**What you are asked to do**
The output is the lines below from the one with "FeIr3 (I4/mmm), (101)" through the one with "SrPdPt (Imma), (001)", both included, printed exactly and with no other line.

**Stored items**
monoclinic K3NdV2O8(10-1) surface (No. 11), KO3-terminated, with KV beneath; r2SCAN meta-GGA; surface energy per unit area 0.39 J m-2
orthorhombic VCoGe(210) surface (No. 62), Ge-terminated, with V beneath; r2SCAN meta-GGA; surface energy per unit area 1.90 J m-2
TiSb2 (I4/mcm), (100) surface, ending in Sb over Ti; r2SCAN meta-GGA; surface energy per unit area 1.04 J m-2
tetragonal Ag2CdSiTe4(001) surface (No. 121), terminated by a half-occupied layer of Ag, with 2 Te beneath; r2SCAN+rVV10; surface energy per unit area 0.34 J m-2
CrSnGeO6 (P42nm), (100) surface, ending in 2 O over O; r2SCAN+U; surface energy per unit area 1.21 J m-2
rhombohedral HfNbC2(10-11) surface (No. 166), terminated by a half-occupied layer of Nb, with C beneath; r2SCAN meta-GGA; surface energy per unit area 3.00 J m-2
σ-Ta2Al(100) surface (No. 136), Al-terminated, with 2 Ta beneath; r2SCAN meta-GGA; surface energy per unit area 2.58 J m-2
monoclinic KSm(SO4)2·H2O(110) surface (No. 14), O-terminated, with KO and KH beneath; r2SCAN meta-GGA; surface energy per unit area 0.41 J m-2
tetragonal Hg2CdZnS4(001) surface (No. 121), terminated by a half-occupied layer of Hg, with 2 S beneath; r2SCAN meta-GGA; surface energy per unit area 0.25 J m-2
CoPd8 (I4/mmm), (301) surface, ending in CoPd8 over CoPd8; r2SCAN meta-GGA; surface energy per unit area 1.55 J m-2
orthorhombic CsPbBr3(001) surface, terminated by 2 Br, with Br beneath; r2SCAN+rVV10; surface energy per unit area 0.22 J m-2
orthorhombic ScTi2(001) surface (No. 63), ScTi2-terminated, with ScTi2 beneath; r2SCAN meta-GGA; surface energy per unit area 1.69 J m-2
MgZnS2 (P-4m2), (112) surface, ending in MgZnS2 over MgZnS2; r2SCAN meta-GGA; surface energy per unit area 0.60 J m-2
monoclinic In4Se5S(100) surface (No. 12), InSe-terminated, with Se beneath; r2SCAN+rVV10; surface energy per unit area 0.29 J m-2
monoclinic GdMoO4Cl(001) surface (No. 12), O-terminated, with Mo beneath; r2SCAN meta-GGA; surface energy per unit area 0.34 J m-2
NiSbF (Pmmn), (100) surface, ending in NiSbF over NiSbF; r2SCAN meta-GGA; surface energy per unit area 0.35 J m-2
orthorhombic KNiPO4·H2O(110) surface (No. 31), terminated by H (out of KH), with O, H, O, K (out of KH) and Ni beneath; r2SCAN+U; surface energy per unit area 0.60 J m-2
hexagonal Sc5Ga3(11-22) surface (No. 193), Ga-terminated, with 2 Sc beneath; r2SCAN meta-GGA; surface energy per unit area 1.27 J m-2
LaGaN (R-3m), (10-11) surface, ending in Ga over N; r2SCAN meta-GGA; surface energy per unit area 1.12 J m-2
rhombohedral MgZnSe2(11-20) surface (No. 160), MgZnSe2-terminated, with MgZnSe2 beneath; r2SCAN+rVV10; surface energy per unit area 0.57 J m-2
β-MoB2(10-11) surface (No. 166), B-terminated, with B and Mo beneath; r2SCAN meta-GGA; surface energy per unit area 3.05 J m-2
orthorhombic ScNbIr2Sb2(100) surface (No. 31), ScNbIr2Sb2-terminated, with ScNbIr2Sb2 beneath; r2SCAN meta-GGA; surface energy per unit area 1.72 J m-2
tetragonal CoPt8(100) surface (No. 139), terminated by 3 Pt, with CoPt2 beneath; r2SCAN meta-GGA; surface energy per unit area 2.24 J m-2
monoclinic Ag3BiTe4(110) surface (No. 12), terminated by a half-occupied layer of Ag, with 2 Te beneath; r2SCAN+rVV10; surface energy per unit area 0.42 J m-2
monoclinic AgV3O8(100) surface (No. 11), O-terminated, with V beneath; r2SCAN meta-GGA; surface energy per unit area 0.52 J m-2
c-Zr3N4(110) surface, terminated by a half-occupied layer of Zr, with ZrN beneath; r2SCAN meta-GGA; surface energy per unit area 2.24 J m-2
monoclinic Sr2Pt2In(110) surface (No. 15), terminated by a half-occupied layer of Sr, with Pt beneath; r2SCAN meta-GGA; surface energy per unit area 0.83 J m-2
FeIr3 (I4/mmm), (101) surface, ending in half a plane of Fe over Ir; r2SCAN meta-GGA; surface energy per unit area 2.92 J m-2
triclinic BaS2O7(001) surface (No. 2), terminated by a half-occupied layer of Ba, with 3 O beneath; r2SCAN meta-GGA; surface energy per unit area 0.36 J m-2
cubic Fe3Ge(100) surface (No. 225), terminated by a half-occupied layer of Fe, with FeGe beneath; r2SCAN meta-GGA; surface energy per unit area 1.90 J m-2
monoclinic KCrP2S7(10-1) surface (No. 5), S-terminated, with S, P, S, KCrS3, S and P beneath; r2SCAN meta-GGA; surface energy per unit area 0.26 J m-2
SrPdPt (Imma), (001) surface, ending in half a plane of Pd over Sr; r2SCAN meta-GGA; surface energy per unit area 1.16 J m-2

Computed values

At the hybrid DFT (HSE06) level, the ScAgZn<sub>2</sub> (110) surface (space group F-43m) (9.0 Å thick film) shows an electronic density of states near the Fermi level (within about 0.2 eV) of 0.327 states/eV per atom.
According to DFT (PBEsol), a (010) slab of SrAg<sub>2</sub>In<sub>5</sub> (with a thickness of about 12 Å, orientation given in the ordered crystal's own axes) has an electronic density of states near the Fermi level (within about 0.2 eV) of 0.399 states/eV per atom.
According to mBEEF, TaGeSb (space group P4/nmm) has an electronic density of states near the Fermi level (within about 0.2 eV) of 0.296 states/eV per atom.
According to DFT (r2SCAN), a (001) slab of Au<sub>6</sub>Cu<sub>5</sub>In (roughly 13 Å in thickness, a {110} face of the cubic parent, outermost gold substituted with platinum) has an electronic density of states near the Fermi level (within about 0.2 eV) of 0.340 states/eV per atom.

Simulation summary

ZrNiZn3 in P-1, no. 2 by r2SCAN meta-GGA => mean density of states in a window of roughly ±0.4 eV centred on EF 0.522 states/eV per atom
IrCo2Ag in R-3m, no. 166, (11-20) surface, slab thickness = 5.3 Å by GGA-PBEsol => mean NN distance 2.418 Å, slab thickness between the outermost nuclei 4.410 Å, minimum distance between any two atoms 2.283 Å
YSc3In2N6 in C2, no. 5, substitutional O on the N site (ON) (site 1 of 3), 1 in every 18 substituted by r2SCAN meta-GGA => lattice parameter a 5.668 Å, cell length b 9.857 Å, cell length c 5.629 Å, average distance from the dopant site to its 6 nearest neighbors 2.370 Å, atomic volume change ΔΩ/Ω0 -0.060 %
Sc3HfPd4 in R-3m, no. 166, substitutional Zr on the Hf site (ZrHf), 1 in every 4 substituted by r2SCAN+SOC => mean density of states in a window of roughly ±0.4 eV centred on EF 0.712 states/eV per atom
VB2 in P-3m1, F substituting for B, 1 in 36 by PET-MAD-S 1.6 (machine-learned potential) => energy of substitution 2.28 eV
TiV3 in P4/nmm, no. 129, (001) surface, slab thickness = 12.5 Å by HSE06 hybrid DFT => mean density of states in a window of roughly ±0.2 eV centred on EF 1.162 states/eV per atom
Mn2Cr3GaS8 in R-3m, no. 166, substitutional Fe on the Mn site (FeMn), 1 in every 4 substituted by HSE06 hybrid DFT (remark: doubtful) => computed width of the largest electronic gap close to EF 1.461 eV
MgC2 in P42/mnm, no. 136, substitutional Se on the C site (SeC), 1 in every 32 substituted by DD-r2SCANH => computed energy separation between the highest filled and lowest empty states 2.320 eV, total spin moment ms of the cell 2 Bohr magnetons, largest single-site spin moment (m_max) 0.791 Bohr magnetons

**Result for this task**
FeIr3 (I4/mmm), (101) surface, ending in half a plane of Fe over Ir; r2SCAN meta-GGA; surface energy per unit area 2.92 J m-2
triclinic BaS2O7(001) surface (No. 2), terminated by a half-occupied layer of Ba, with 3 O beneath; r2SCAN meta-GGA; surface energy per unit area 0.36 J m-2
cubic Fe3Ge(100) surface (No. 225), terminated by a half-occupied layer of Fe, with FeGe beneath; r2SCAN meta-GGA; surface energy per unit area 1.90 J m-2
monoclinic KCrP2S7(10-1) surface (No. 5), S-terminated, with S, P, S, KCrS3, S and P beneath; r2SCAN meta-GGA; surface energy per unit area 0.26 J m-2
SrPdPt (Imma), (001) surface, ending in half a plane of Pd over Sr; r2SCAN meta-GGA; surface energy per unit area 1.16 J m-2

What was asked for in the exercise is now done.